# What is required:
Set down, please, exactly the lines below that run from the line with "Answer: separation work 1.3 J/m²" to the line with "Answer: charge-neutral pair", both lines included.

# Records from a data collection:
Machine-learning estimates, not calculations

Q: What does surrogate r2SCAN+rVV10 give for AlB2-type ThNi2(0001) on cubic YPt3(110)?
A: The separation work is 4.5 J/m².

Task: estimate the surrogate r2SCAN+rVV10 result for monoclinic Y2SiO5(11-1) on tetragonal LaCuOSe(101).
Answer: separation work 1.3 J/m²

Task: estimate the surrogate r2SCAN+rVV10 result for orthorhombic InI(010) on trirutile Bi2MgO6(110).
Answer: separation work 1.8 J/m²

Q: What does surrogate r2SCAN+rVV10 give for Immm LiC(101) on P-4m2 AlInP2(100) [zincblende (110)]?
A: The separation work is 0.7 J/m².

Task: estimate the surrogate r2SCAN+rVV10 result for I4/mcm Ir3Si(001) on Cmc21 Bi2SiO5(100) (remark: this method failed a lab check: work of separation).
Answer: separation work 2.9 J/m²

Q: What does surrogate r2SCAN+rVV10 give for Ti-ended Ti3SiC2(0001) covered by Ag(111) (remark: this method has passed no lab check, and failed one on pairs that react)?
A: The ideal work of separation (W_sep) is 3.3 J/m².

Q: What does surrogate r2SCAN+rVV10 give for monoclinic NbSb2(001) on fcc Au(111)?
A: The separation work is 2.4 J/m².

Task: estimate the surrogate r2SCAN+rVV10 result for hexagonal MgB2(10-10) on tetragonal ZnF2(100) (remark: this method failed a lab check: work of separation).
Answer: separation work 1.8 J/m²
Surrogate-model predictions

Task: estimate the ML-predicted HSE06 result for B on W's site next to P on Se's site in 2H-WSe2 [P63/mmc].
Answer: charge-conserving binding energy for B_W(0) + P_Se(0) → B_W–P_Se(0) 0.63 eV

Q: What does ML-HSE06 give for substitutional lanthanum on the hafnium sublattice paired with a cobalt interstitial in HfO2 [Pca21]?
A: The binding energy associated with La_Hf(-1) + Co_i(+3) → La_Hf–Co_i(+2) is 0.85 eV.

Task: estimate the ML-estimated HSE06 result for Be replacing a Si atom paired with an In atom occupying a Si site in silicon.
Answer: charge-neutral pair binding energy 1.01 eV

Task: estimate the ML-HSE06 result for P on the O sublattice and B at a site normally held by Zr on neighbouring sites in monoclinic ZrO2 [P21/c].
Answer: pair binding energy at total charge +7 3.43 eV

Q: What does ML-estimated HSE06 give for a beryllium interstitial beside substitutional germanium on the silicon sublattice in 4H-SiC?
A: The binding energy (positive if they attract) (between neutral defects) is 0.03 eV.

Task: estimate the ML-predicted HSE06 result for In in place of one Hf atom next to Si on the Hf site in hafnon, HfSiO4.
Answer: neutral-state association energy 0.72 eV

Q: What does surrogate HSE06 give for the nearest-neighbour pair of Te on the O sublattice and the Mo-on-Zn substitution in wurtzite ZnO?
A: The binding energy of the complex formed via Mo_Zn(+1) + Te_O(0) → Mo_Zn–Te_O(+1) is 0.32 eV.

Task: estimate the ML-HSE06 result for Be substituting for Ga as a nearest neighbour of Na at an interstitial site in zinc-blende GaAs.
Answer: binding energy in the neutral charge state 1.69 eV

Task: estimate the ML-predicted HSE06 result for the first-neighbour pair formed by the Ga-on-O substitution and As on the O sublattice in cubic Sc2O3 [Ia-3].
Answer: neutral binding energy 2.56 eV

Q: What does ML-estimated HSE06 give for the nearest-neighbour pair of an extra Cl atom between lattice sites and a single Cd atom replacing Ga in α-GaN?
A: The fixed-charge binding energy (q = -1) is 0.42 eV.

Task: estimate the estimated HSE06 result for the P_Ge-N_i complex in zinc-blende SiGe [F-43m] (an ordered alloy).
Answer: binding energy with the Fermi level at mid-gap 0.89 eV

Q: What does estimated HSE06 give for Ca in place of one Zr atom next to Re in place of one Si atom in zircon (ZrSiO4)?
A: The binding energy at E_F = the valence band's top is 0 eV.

# Completed exercise:
Answer: separation work 1.3 J/m²

Task: estimate the surrogate r2SCAN+rVV10 result for orthorhombic InI(010) on trirutile Bi2MgO6(110).
Answer: separation work 1.8 J/m²

Q: What does surrogate r2SCAN+rVV10 give for Immm LiC(101) on P-4m2 AlInP2(100) [zincblende (110)]?
A: The separation work is 0.7 J/m².

Task: estimate the surrogate r2SCAN+rVV10 result for I4/mcm Ir3Si(001) on Cmc21 Bi2SiO5(100) (remark: this method failed a lab check: work of separation).
Answer: separation work 2.9 J/m²

Q: What does surrogate r2SCAN+rVV10 give for Ti-ended Ti3SiC2(0001) covered by Ag(111) (remark: this method has passed no lab check, and failed one on pairs that react)?
A: The ideal work of separation (W_sep) is 3.3 J/m².

Q: What does surrogate r2SCAN+rVV10 give for monoclinic NbSb2(001) on fcc Au(111)?
A: The separation work is 2.4 J/m².

Task: estimate the surrogate r2SCAN+rVV10 result for hexagonal MgB2(10-10) on tetragonal ZnF2(100) (remark: this method failed a lab check: work of separation).
Answer: separation work 1.8 J/m²
Surrogate-model predictions

Task: estimate the ML-predicted HSE06 result for B on W's site next to P on Se's site in 2H-WSe2 [P63/mmc].
Answer: charge-conserving binding energy for B_W(0) + P_Se(0) → B_W–P_Se(0) 0.63 eV

Q: What does ML-HSE06 give for substitutional lanthanum on the hafnium sublattice paired with a cobalt interstitial in HfO2 [Pca21]?
A: The binding energy associated with La_Hf(-1) + Co_i(+3) → La_Hf–Co_i(+2) is 0.85 eV.

Task: estimate the ML-estimated HSE06 result for Be replacing a Si atom paired with an In atom occupying a Si site in silicon.
Answer: charge-neutral pair binding energy 1.01 eV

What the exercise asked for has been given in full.